Instructions to follow:
Below are the records; restate word for word the lines from the first through the one containing "When a two-dimensional", and only those.

------ Records for processing

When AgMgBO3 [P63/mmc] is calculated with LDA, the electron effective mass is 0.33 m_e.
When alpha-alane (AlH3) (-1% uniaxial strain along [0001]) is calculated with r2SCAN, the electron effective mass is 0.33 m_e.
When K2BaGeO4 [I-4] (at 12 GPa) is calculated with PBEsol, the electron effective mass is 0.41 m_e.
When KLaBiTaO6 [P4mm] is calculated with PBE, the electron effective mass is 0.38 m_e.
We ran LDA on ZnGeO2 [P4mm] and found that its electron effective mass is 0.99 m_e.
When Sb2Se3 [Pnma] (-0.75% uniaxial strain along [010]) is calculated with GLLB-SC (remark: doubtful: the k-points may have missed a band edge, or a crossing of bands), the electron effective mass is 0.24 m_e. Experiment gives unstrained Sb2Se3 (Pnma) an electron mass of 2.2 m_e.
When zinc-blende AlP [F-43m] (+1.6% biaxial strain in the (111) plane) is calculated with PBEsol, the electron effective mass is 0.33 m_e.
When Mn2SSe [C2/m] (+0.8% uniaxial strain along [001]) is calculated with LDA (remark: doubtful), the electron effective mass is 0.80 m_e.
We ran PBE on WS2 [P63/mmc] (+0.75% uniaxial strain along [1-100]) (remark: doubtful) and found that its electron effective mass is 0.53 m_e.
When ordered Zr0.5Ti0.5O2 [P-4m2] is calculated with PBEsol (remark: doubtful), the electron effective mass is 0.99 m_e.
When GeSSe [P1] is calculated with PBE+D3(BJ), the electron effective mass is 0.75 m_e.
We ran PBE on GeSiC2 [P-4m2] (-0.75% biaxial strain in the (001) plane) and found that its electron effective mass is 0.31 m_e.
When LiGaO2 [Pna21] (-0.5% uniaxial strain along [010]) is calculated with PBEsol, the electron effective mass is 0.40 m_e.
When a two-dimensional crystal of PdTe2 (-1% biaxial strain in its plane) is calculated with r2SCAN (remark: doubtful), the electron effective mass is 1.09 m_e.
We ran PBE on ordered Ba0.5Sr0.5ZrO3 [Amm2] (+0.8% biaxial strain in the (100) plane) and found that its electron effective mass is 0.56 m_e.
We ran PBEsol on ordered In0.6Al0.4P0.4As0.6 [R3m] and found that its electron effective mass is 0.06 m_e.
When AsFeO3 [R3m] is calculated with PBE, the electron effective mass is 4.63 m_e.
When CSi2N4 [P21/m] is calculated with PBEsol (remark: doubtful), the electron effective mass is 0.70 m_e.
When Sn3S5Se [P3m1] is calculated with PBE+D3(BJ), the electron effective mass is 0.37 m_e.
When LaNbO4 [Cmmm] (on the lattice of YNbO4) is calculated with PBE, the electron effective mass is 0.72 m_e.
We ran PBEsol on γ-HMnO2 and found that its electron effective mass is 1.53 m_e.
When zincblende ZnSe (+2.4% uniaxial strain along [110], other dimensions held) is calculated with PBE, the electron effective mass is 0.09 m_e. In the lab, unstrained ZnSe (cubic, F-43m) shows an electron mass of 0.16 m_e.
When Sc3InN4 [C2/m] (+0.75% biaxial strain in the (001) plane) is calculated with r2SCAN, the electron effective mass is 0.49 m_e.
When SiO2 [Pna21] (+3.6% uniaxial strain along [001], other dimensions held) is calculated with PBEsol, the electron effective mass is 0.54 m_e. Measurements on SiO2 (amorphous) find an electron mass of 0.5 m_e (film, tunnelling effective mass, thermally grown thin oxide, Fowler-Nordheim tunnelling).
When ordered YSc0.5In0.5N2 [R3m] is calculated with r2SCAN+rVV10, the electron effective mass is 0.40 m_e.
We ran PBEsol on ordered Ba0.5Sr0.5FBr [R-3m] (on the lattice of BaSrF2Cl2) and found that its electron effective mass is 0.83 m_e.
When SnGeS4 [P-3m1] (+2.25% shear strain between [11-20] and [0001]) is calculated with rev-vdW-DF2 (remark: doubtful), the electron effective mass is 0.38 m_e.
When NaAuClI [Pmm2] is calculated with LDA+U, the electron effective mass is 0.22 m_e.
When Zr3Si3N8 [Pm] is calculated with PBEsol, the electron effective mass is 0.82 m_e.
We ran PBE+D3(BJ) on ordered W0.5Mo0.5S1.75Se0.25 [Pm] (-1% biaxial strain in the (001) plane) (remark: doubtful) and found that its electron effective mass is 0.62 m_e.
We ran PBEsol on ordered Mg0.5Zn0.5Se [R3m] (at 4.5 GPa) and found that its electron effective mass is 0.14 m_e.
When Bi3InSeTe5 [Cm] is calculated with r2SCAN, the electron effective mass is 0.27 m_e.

------------

Response below:
When AgMgBO3 [P63/mmc] is calculated with LDA, the electron effective mass is 0.33 m_e.
When alpha-alane (AlH3) (-1% uniaxial strain along [0001]) is calculated with r2SCAN, the electron effective mass is 0.33 m_e.
When K2BaGeO4 [I-4] (at 12 GPa) is calculated with PBEsol, the electron effective mass is 0.41 m_e.
When KLaBiTaO6 [P4mm] is calculated with PBE, the electron effective mass is 0.38 m_e.
We ran LDA on ZnGeO2 [P4mm] and found that its electron effective mass is 0.99 m_e.
When Sb2Se3 [Pnma] (-0.75% uniaxial strain along [010]) is calculated with GLLB-SC (remark: doubtful: the k-points may have missed a band edge, or a crossing of bands), the electron effective mass is 0.24 m_e. Experiment gives unstrained Sb2Se3 (Pnma) an electron mass of 2.2 m_e.
When zinc-blende AlP [F-43m] (+1.6% biaxial strain in the (111) plane) is calculated with PBEsol, the electron effective mass is 0.33 m_e.
When Mn2SSe [C2/m] (+0.8% uniaxial strain along [001]) is calculated with LDA (remark: doubtful), the electron effective mass is 0.80 m_e.
We ran PBE on WS2 [P63/mmc] (+0.75% uniaxial strain along [1-100]) (remark: doubtful) and found that its electron effective mass is 0.53 m_e.
When ordered Zr0.5Ti0.5O2 [P-4m2] is calculated with PBEsol (remark: doubtful), the electron effective mass is 0.99 m_e.
When GeSSe [P1] is calculated with PBE+D3(BJ), the electron effective mass is 0.75 m_e.
We ran PBE on GeSiC2 [P-4m2] (-0.75% biaxial strain in the (001) plane) and found that its electron effective mass is 0.31 m_e.
When LiGaO2 [Pna21] (-0.5% uniaxial strain along [010]) is calculated with PBEsol, the electron effective mass is 0.40 m_e.
When a two-dimensional crystal of PdTe2 (-1% biaxial strain in its plane) is calculated with r2SCAN (remark: doubtful), the electron effective mass is 1.09 m_e.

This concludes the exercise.